§ DESCRIPTION OF THE TASK: Copy, from the material below, each line that contains the word "density".

##### RECORDS TO PROCESS #####

Formula  Symmetry  System  Method  Onset of strong absorption (10 per μm) [eV]  Reflectance at 589 nm [%]  Refractive index at 589 nm  Extinction coefficient at 589 nm  Refractive index at 193 nm  Extinction coefficient at 193 nm
Cd2 Cs2 La1 S6 Sc1  C2/m  superlattice period 1 + 1  TPSS  2.914  19.36  2.571  0.000  1.993  1.493
CeZrS4  P4/mmm  1 + 1 superlattice  HSE06  2.116  40.24  4.425  0.431  1.906  1.823
Ga2 S1 Se2  I41md  -  MN12-L  3.566  19.89  2.609  0.023  2.168  2.132
Ga2 Se2 Te1  I41md  -  HSE06  3.390  20.48  2.653  0.000  2.299  2.083
Ba2CPNI2  Cm  -  PBEsol  2.755  18.32  2.496  0.000  1.882  1.434
Ge1 O4 Ti1  Cmmm  superlattice period 1 + 1  SCAN  3.651  18.02  2.475  0.006  2.321  0.904
Cs3 Rb3 Se5 Te1  P31m  superlattice period 1 + 1  LDA  2.156  24.02  2.860  0.396  1.343  0.823
K2ScInO4  P-3m1  1 + 1 superlattice  mBJ  5.660  7.999  1.789  0.000  1.964  0.476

When CdAl₄O₇ (C2/c, no. 15) (+2.4% axial strain along [100] at fixed cross-section) is calculated with r2SCAN meta-GGA, the mean nearest-neighbour distance is 1.801 Å, the shortest bond length from Al to its first coordination sphere is 1.738 Å and the first-shell Al bond distance (max.) is 1.817 Å.
We ran PW91 on a 2D sheet of CdSn₃O₄ (remark: doubtful) and found that its VBM depth below vacuum is 4.50 eV.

{"formula": "hafnium titanium nitride HfTi2N", "sg": "Cmmm", "xc": "r2SCAN", "ρph(300 K) along the best-conducting direction (r2SCAN) [μΩ-cm]": 17.81}
{"formula": "Ba3Rh(CN)3", "sg": "P63/m", "xc": "AMSET without the carriers' screening of phonons (r2SCAN's bands fitted to HSE06's, with spin-orbit coupling)", "polar optical phonon (POP) fraction of intrinsic hole scattering at 600 K [%]": 97, "AMSET peak σS² along the most favorable axis divided by σS² along the least favorable axis at equal p-type doping and 600 K": 7.7, "maximum p-type power factor along the best axis at 600 K from AMSET [μW/(cm K²)]": 10.8, "σ (p = 10¹⁹ cm⁻³, 600 K, AMSET) [S/cm]": 2, "μh (p = 10¹⁹ cm⁻³, 600 K, AMSET) [cm2/V·s]": 1}
{"formula": "rock-salt LaSb", "sg": "Fm-3m", "xc": "r2SCAN+rVV10", "net magnetic moment μ [μB/atom]": 0.0}
{"formula": "hafnium nickel phosphide Hf4NiP", "sg": "I422", "xc": "r2SCAN", "square root of the Fermi-surface average of v_F² [10⁵ m/s]": 2.34}
{"formula": "AsTeS2", "sg": "P1", "xc": "HSE06", "calculated energy band gap [eV]": 1.5}
{"formula": "Sc-Mg-In compound ScMgIn", "sg": "P63/mmc", "xc": "r2SCAN", "theoretical density [g/cm^3]": 4.62, "energy above the convex hull of competing phases [meV per atom]": -2, "E_coh [eV atom⁻¹]": 3.10, "density of states at the Fermi level [per eV per atom]": 0.20}
{"formula": "MgMo2O4", "sg": "Fd-3m", "xc": "r2SCAN+U", "min ω_opt(Γ) [cm^-1]": 151}
{"formula": "SnS2 (stannic sulfide)", "sg": "R-3m", "xc": "a photodiode's simulation (drift-diffusion, with HSE06's gap and AMSET on r2SCAN's bands)", "photodiode f_3dB [GHz]": 3.34, "bandwidth × quantum efficiency [GHz]": 3.34, "photocurrent density at saturation [A/cm²]": 251.2, "quantum efficiency η at λ = 355 nm [%]": 100}
{"formula": "bismuth cobalt iron oxide Bi5CoFe4O15", "sg": "P1", "xc": "r2SCAN+U", "shear modulus [GPa]": 31, "elastic modulus [GPa]": 81}
{"formula": "Ga2TeSe2", "sg": "I41md", "xc": "r2SCAN", "theoretical density [g/cm^3]": 4.84, "energy above the convex hull of competing phases [meV per atom]": -18, "E_coh [eV atom⁻¹]": 3.22}
{"formula": "CuPt-ordered GaAlAs2", "xc": "HSE06+D3", "net magnetic moment μ [μB/atom]": 0.0}
{"formula": "InI (indium monoiodide)", "sg": "Cmcm", "xc": "r2SCAN+rVV10", "heat of formation [eV atom⁻¹]": -0.5, "experiment": "formation enthalpy -27.8 kcal/mol (298 K)"}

#####

§ REPLY:
{"formula": "Sc-Mg-In compound ScMgIn", "sg": "P63/mmc", "xc": "r2SCAN", "theoretical density [g/cm^3]": 4.62, "energy above the convex hull of competing phases [meV per atom]": -2, "E_coh [eV atom⁻¹]": 3.10, "density of states at the Fermi level [per eV per atom]": 0.20}
{"formula": "SnS2 (stannic sulfide)", "sg": "R-3m", "xc": "a photodiode's simulation (drift-diffusion, with HSE06's gap and AMSET on r2SCAN's bands)", "photodiode f_3dB [GHz]": 3.34, "bandwidth × quantum efficiency [GHz]": 3.34, "photocurrent density at saturation [A/cm²]": 251.2, "quantum efficiency η at λ = 355 nm [%]": 100}
{"formula": "Ga2TeSe2", "sg": "I41md", "xc": "r2SCAN", "theoretical density [g/cm^3]": 4.84, "energy above the convex hull of competing phases [meV per atom]": -18, "E_coh [eV atom⁻¹]": 3.22}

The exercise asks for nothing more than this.